Task objective →
Go to the line below containing "When GaSbCl (P-3m1)" and print exactly from there through the line containing "Crystal, Case, Method, Remark, Hirshfeld-partitioned", both included. Print nothing else.

*** Opening Material supplied ***

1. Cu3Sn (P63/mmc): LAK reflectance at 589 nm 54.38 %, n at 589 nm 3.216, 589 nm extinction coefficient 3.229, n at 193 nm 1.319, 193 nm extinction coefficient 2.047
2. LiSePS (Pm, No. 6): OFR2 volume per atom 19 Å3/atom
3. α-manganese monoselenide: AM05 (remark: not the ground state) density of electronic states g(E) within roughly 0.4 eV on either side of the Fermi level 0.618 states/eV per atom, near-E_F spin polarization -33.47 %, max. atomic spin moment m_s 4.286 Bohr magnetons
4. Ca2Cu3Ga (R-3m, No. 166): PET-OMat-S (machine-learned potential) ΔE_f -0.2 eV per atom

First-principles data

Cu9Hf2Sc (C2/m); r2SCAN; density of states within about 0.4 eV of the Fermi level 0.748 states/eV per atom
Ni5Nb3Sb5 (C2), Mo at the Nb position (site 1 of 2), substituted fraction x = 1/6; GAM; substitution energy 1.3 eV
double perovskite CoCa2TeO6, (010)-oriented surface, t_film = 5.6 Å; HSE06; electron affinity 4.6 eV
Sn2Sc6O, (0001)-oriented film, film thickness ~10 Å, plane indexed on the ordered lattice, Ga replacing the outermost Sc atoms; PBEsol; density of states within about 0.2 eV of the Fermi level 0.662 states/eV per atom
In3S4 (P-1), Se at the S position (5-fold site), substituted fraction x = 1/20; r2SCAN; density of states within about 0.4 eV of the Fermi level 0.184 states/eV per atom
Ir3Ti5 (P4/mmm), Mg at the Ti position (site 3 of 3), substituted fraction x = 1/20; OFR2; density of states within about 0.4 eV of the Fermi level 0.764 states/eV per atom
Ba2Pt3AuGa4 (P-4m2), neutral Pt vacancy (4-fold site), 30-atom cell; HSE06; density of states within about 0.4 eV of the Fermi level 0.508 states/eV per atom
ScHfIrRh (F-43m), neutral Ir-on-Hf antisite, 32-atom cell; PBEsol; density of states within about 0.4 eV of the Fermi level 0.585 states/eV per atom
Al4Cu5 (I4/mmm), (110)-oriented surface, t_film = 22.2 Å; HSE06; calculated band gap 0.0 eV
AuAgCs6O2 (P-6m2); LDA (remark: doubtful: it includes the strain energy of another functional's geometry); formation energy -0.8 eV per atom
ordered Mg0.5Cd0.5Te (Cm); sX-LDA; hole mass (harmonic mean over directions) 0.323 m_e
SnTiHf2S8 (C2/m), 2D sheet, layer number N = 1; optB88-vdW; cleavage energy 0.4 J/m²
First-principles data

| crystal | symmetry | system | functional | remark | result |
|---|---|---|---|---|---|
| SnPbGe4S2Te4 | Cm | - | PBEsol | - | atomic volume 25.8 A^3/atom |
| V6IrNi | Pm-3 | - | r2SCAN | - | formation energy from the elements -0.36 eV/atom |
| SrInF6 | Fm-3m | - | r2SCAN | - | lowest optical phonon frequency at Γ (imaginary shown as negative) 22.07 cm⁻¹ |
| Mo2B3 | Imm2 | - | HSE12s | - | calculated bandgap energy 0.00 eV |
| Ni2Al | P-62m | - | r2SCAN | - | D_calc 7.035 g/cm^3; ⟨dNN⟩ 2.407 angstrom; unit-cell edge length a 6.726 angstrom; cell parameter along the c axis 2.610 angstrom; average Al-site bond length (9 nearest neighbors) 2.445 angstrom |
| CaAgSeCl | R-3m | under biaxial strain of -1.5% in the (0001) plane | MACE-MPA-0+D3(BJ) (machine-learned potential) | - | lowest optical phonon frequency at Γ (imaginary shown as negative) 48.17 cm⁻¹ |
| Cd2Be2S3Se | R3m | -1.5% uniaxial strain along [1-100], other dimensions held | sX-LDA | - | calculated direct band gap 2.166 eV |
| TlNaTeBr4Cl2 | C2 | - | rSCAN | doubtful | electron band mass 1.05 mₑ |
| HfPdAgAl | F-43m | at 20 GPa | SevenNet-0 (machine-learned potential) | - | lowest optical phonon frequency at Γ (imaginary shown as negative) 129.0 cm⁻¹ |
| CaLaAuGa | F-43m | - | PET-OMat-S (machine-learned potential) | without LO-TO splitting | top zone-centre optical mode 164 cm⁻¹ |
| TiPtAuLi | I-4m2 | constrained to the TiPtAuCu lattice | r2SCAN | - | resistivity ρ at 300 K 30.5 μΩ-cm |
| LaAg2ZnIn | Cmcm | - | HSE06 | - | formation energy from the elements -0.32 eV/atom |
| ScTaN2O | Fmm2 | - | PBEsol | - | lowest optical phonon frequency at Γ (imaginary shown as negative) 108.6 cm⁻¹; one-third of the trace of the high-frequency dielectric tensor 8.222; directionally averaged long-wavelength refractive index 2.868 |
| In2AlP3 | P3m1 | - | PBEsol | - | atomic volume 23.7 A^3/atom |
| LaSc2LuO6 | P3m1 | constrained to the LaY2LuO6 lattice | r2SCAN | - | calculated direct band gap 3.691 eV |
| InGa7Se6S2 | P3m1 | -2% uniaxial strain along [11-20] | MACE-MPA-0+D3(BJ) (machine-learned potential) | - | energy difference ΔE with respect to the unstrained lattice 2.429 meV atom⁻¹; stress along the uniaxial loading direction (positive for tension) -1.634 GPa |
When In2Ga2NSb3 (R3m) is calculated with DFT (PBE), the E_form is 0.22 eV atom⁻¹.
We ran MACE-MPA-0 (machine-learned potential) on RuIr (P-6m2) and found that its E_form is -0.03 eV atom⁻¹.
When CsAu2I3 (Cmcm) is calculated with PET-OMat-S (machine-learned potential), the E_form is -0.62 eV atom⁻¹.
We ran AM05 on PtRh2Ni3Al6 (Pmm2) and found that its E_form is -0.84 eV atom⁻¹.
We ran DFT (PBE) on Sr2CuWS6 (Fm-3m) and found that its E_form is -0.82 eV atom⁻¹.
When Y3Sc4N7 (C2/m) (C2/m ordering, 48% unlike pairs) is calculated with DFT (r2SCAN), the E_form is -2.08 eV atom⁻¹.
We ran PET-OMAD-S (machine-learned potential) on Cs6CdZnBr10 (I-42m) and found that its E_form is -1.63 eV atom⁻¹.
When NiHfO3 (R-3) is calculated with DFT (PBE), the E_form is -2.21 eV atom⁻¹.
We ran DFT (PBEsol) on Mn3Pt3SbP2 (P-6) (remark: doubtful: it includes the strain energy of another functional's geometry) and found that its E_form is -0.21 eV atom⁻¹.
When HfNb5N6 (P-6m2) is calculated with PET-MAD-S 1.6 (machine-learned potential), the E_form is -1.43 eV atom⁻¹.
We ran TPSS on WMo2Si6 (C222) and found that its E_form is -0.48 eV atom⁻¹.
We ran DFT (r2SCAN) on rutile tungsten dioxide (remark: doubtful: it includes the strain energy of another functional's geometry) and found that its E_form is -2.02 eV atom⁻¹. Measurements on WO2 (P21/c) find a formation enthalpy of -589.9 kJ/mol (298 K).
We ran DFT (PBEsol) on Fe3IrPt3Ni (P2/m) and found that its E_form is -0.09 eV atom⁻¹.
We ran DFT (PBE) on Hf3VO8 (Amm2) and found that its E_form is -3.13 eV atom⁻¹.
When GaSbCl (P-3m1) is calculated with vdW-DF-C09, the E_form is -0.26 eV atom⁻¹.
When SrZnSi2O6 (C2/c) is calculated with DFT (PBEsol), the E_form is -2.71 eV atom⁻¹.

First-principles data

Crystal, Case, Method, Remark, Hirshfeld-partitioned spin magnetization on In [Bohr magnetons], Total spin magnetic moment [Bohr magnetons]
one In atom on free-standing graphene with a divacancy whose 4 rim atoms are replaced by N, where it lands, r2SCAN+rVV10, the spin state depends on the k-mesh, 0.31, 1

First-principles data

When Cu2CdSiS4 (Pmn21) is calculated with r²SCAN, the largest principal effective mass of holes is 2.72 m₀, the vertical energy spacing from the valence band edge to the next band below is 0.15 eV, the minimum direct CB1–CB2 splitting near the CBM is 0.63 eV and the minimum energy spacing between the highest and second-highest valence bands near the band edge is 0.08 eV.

*** Closing Material supplied ***

Your response →
When GaSbCl (P-3m1) is calculated with vdW-DF-C09, the E_form is -0.26 eV atom⁻¹.
When SrZnSi2O6 (C2/c) is calculated with DFT (PBEsol), the E_form is -2.71 eV atom⁻¹.

First-principles data

Crystal, Case, Method, Remark, Hirshfeld-partitioned spin magnetization on In [Bohr magnetons], Total spin magnetic moment [Bohr magnetons]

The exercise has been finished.